## What is needed
Only one stretch of the data below should be repeated: the lines from the line containing "F 0.932 1.129 12.889" through the line containing "F 1.459 3.342 22.312", inclusive, exactly as they are.

## Given data
Relaxed structures: P-31m Li2ZrF6(10-10) on R-3c AlF3(10-14)

3 cells of Li2ZrF6(10-10) on 2 of AlF3(10-14), with [1-210] along [1-210]; the film is strained by +0.1% and −2.2% in the plane and +1.1% along its normal. The learned potential PET-MAD placed the film on the substrate, for up to three pairs of terminations. DFT then relaxed up to 6 Å on each side of the interface, with the rest of the substrate held and the rest of the film rigid, and the same atoms of each slab alone.

The interface (32 Al, 186 F, 30 Li and 15 Zr atoms), relaxed in r2SCAN+rVV10:
263
Lattice="4.7951 0 0 0 13.851 0 0 0 56" pbc="T T F"
F 1.64 1.26 7.478
F 3.118 4.708 7.457
F 1.64 8.185 7.478
F 3.118 11.633 7.457
Al 2.352 1.037 8.947
Al 2.439 4.495 8.942
Al 2.352 7.962 8.947
Al 2.439 11.421 8.942
F 2.897 2.757 9.046
F 1.907 6.22 9.045
F 2.897 9.682 9.046
F 1.907 13.146 9.045
F 3.873 0.62 9.806
F 0.923 4.078 9.805
F 3.873 7.545 9.806
F 0.923 11.003 9.805
F 1.403 1.332 10.415
F 3.395 4.795 10.405
F 1.403 8.257 10.415
F 3.395 11.721 10.405
Al 4.773 0.869 11.373
F 4.292 2.608 11.393
Al 0.021 4.331 11.371
F 0.5 6.071 11.393
Al 4.773 7.795 11.373
F 4.292 9.534 11.393
Al 0.021 11.257 11.371
F 0.5 12.996 11.393
F 3.322 0.449 12.338
F 1.47 3.911 12.339
F 3.322 7.375 12.338
F 1.47 10.837 12.339
F 0.932 1.129 12.889
F 3.861 4.591 12.887
F 0.932 8.054 12.889
F 3.861 11.517 12.887
Al 2.398 0.713 13.867
F 2.882 2.445 13.867
Al 2.398 4.176 13.867
F 1.913 5.907 13.867
Al 2.398 7.639 13.867
F 2.882 9.37 13.867
Al 2.398 11.101 13.867
F 1.913 12.833 13.867
F 3.839 0.306 14.862
F 0.957 3.769 14.862
F 3.839 7.232 14.862
F 0.957 10.695 14.862
F 1.441 0.977 15.366
F 3.354 4.44 15.366
F 1.441 7.903 15.366
F 3.354 11.366 15.366
Al 0 0.571 16.361
F 4.311 2.302 16.361
Al 0 4.033 16.361
F 0.484 5.765 16.361
Al 0 7.496 16.361
F 4.311 9.227 16.361
Al 0 10.959 16.361
F 0.484 12.69 16.361
F 3.354 0.164 17.356
F 1.441 3.627 17.356
F 3.354 7.089 17.356
F 1.441 10.552 17.356
F 0.957 0.835 17.86
F 3.839 4.298 17.86
F 0.957 7.76 17.86
F 3.839 11.223 17.86
Al 2.398 0.428 18.855
F 2.882 2.159 18.855
Al 2.398 3.891 18.855
F 1.913 5.622 18.855
Al 2.398 7.354 18.855
F 2.882 9.085 18.855
Al 2.398 10.816 18.855
F 1.913 12.548 18.855
F 3.839 0.021 19.85
F 0.957 3.484 19.85
F 3.839 6.947 19.85
F 0.957 10.409 19.85
F 1.441 0.692 20.354
F 3.354 4.155 20.354
F 1.441 7.618 20.354
F 3.354 11.08 20.354
Al 0 0.285 21.35
F 4.311 2.017 21.35
Al 0 3.748 21.35
F 0.484 5.479 21.35
Al 0 7.211 21.35
F 4.311 8.942 21.35
Al 0 10.674 21.35
F 0.484 12.405 21.35
F 1.459 3.342 22.312
F 3.341 6.801 22.345
F 3.325 13.725 22.299
F 1.443 10.264 22.371
F 0.957 0.547 22.847
F 3.86 4.016 22.866
F 0.936 7.472 22.866
F 3.845 10.931 22.861
Al 2.408 0.131 23.834
F 2.896 1.876 23.826
Al 2.396 3.596 23.814
F 1.889 5.322 23.84
Al 2.369 7.06 23.861
F 2.88 8.78 23.879
Al 2.424 10.523 23.881
F 1.921 12.249 23.879
F 3.926 13.554 24.684
F 0.935 3.136 24.758
F 3.833 6.634 24.808
F 0.982 10.083 24.861
F 1.456 0.434 25.349
F 3.303 3.892 25.359
F 1.401 7.291 25.41
F 3.416 10.755 25.39
F 4.198 1.71 26.2
Al 4.785 3.39 26.236
F 0.535 5.095 26.274
F 0.613 12.134 26.345
Al 4.756 13.82 26.261
Al 4.712 6.828 26.356
Al 0.096 10.385 26.389
F 4.264 8.596 26.498
F 3.321 13.331 27.047
F 3.281 6.341 27.248
F 1.331 2.866 27.33
F 1.44 9.86 27.363
F 0.728 0.519 27.907
F 3.994 3.623 27.886
F 3.947 10.756 27.9
F 0.759 6.767 28.021
Li 2.601 4.853 28.143
Li 2.755 9.169 28.332
Li 2.277 13.409 28.411
F 1.155 12.086 29.11
F 3.31 1.49 29.158
Zr 0.347 2.231 29.229
F 4.521 8.807 29.284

## Result for this exercise
F 0.932 1.129 12.889
F 3.861 4.591 12.887
F 0.932 8.054 12.889
F 3.861 11.517 12.887
Al 2.398 0.713 13.867
F 2.882 2.445 13.867
Al 2.398 4.176 13.867
F 1.913 5.907 13.867
Al 2.398 7.639 13.867
F 2.882 9.37 13.867
Al 2.398 11.101 13.867
F 1.913 12.833 13.867
F 3.839 0.306 14.862
F 0.957 3.769 14.862
F 3.839 7.232 14.862
F 0.957 10.695 14.862
F 1.441 0.977 15.366
F 3.354 4.44 15.366
F 1.441 7.903 15.366
F 3.354 11.366 15.366
Al 0 0.571 16.361
F 4.311 2.302 16.361
Al 0 4.033 16.361
F 0.484 5.765 16.361
Al 0 7.496 16.361
F 4.311 9.227 16.361
Al 0 10.959 16.361
F 0.484 12.69 16.361
F 3.354 0.164 17.356
F 1.441 3.627 17.356
F 3.354 7.089 17.356
F 1.441 10.552 17.356
F 0.957 0.835 17.86
F 3.839 4.298 17.86
F 0.957 7.76 17.86
F 3.839 11.223 17.86
Al 2.398 0.428 18.855
F 2.882 2.159 18.855
Al 2.398 3.891 18.855
F 1.913 5.622 18.855
Al 2.398 7.354 18.855
F 2.882 9.085 18.855
Al 2.398 10.816 18.855
F 1.913 12.548 18.855
F 3.839 0.021 19.85
F 0.957 3.484 19.85
F 3.839 6.947 19.85
F 0.957 10.409 19.85
F 1.441 0.692 20.354
F 3.354 4.155 20.354
F 1.441 7.618 20.354
F 3.354 11.08 20.354
Al 0 0.285 21.35
F 4.311 2.017 21.35
Al 0 3.748 21.35
F 0.484 5.479 21.35
Al 0 7.211 21.35
F 4.311 8.942 21.35
Al 0 10.674 21.35
F 0.484 12.405 21.35
F 1.459 3.342 22.312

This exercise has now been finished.